Only the lines from the line containing "Cl1 0.2121 0 0.4274" to the end of the entries should be repeated, exactly as they appear.

Extracted data entries:
◆ ◆ ◆ ◆ ◆
KNaNbCl2Br4 (C2/m)

KNaNbCl2Br4 was derived from K2NbCl2Br4 (C2/m; itself a constructed crystal) by making a 2 + 2 superlattice of K and Na (001) planes (on the ordered crystal's own axes).

Structure relaxed by r2SCAN in the program VASP. Relaxed separately: PBEsol (VASP) and the machine-learned potential SevenNet-0.

Computing times, on virtual CPUs of a shared Intel Xeon server
Method | k-points | One run
r2SCAN (VASP) | 6×6×3 | not given
r2SCAN (GPAW) | 6×6×3 | 36 min on 8 CPUs
PBEsol (VASP) | 6×6×3 | not given
MVS (VASP) | 6×6×3 | not given
SevenNet-0 | n/a | under 1 s on 1 CPU
PBEsol+DMFT (w2dynamics) | 6×6×4 | not given
One run is the wall time to compute the 18-atom cell from scratch, at fixed geometry with those k-points, plus any analysis of its bands, orbitals and charges, which differs between methods. DMFT's k-points and times are for primitive cells, which can have fewer atoms, and one run covers its bands and all the iterations of its loop.

A machine-learned potential finds that this structure, once disturbed, distorts and gains at least 6 meV per atom. The formation energy's elemental references include the Br2 molecule. The density of states is a broadened average over interpolated bands, and can be 20% or more from the value at the Fermi level itself. The k-mesh alone can make changes of about 3% in the density of states, so its trend here is hardly resolved.

data_KNaNbCl2Br4
_symmetry_space_group_name_H-M 'C2/m'
_symmetry_Int_Tables_number 12
_cell_length_a 12.295
_cell_length_b 7.383
_cell_length_c 12.253
_cell_angle_alpha 90
_cell_angle_beta 107.15
_cell_angle_gamma 90
loop_
_atom_site_label
_atom_site_fract_x
_atom_site_fract_y
_atom_site_fract_z
Cl1 0.2121 0 0.4274
Cl2 0.3472 0 0.0971
Na1 0.6193 0 0.3556
K1 0.8758 0 0.1114
Br1 0.0771 0.2516 0.6497
Br2 0.1297 0.2453 0.1631
Nb1 0.2788 0 0.2621

At 0 K, SevenNet-0 finds it unstable, with imaginary vibration in a supercell of 72 atoms (down to 28i cm⁻¹).

Property | r2SCAN | PBEsol | SevenNet-0
Formation energy (eV/atom) | −1.600 | −1.418 | −1.450
Volume per atom (Å³) | 29.52 | 28.35 | 32.46
Density of states within 0.4 eV of E_F (states/eV per atom) | 0.79 | 0.77 | n/a

It has no band gap in r2SCAN, and the states at the Fermi level are mainly Nb d. The hybrid HSE06 in the program VASP has no result, as it failed a test of convergence. Dynamical mean-field theory (PBEsol+DMFT in w2dynamics; U = 3.1 eV and J = 0.48 eV on Nb d; a static U of 3 eV on Br p and 4 eV on Cl p) describes the paramagnet at 600 K. Such results depend on U and J, and some true Mott insulators stay metals. The paramagnet is a bad metal, in which d electrons of Nb scatter too strongly to form quasiparticles, so it has no mass enhancement. It has unscreened d moments of up to 0.9 μB.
◆ ◆ ◆ ◆ ◆
ANSWER FOR THE TASK:
Cl1 0.2121 0 0.4274
Cl2 0.3472 0 0.0971
Na1 0.6193 0 0.3556
K1 0.8758 0 0.1114
Br1 0.0771 0.2516 0.6497
Br2 0.1297 0.2453 0.1631
Nb1 0.2788 0 0.2621

At 0 K, SevenNet-0 finds it unstable, with imaginary vibration in a supercell of 72 atoms (down to 28i cm⁻¹).

Property | r2SCAN | PBEsol | SevenNet-0
Formation energy (eV/atom) | −1.600 | −1.418 | −1.450
Volume per atom (Å³) | 29.52 | 28.35 | 32.46
Density of states within 0.4 eV of E_F (states/eV per atom) | 0.79 | 0.77 | n/a

It has no band gap in r2SCAN, and the states at the Fermi level are mainly Nb d. The hybrid HSE06 in the program VASP has no result, as it failed a test of convergence. Dynamical mean-field theory (PBEsol+DMFT in w2dynamics; U = 3.1 eV and J = 0.48 eV on Nb d; a static U of 3 eV on Br p and 4 eV on Cl p) describes the paramagnet at 600 K. Such results depend on U and J, and some true Mott insulators stay metals. The paramagnet is a bad metal, in which d electrons of Nb scatter too strongly to form quasiparticles, so it has no mass enhancement. It has unscreened d moments of up to 0.9 μB.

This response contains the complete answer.